■ **TASK TO CARRY OUT**:
Return every record exactly as written.
── RECORDS FOR PROCESSING ──
Calculated properties

Calculations on orthorhombic AlB3N3As in Pmm2 with TPSS (remark: doubtful: it includes the strain energy of another functional's geometry) yield a formation energy of -0.33 eV/atom.

Calculations on ScGa2P2As in P-6m2 with PBE+D3(BJ) yield a formation energy of -0.19 eV/atom.

With MACE-MPA-0 (machine-learned potential), we obtain for CaAl2TiO6 in P4/mmm a formation energy of -2.74 eV/atom.

Calculations on hexagonal Ti3CrMo2N6 in P-6 with DFT-PBEsol yield a formation energy of -1.09 eV/atom.

With DFT-PBEsol, we obtain for cubic caesium lead chloride a formation energy of -1.55 eV/atom.

With SevenNet-l3i5 (machine-learned potential), we obtain for hexagonal Pd4GeTi in P-6m2 a formation energy of -0.55 eV/atom.

With SevenNet-l3i5 (machine-learned potential), we obtain for tetragonal PtCdPb in P-42m a formation energy of -0.23 eV/atom.

With PBE+D3, we obtain for trigonal AuAgBrI in P3m1 a formation energy of -0.26 eV/atom.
Calculated properties

| Compound | Symmetry | Theory | Resistivity at 300 K of a square wire 8 nm wide in r2SCAN [μΩ cm] |
|---|---|---|---|
| fluorite-type ScH2 | Fm-3m | r2SCAN | 24.0 |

Simulation summary

Compound & Space group & Theory & Volume per atom [Å³ per atom] \\
\hline
rhombohedral Mg3Ag4TeO8 & R-3m, rhombohedral & r2SCANh & 12.8 \\
tetragonal Al4CoCs2Si2 & I4/mmm, tetragonal & r2SCAN+rVV10 & 23.2 \\
Pd3Au7 & C2/m & DFT (r2SCAN) & 16.7 \\
A15 SnMo3 & Pm-3n, cubic & DFT (r2SCAN) & 16.5 \\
───
■ **YOUR SOLUTION**:
Calculated properties

Calculations on orthorhombic AlB3N3As in Pmm2 with TPSS (remark: doubtful: it includes the strain energy of another functional's geometry) yield a formation energy of -0.33 eV/atom.

Calculations on ScGa2P2As in P-6m2 with PBE+D3(BJ) yield a formation energy of -0.19 eV/atom.

With MACE-MPA-0 (machine-learned potential), we obtain for CaAl2TiO6 in P4/mmm a formation energy of -2.74 eV/atom.

Calculations on hexagonal Ti3CrMo2N6 in P-6 with DFT-PBEsol yield a formation energy of -1.09 eV/atom.

With DFT-PBEsol, we obtain for cubic caesium lead chloride a formation energy of -1.55 eV/atom.

With SevenNet-l3i5 (machine-learned potential), we obtain for hexagonal Pd4GeTi in P-6m2 a formation energy of -0.55 eV/atom.

With SevenNet-l3i5 (machine-learned potential), we obtain for tetragonal PtCdPb in P-42m a formation energy of -0.23 eV/atom.

With PBE+D3, we obtain for trigonal AuAgBrI in P3m1 a formation energy of -0.26 eV/atom.
Calculated properties

| Compound | Symmetry | Theory | Resistivity at 300 K of a square wire 8 nm wide in r2SCAN [μΩ cm] |
|---|---|---|---|
| fluorite-type ScH2 | Fm-3m | r2SCAN | 24.0 |

Simulation summary

Compound & Space group & Theory & Volume per atom [Å³ per atom] \\
\hline
rhombohedral Mg3Ag4TeO8 & R-3m, rhombohedral & r2SCANh & 12.8 \\
tetragonal Al4CoCs2Si2 & I4/mmm, tetragonal & r2SCAN+rVV10 & 23.2 \\
Pd3Au7 & C2/m & DFT (r2SCAN) & 16.7 \\
A15 SnMo3 & Pm-3n, cubic & DFT (r2SCAN) & 16.5 \\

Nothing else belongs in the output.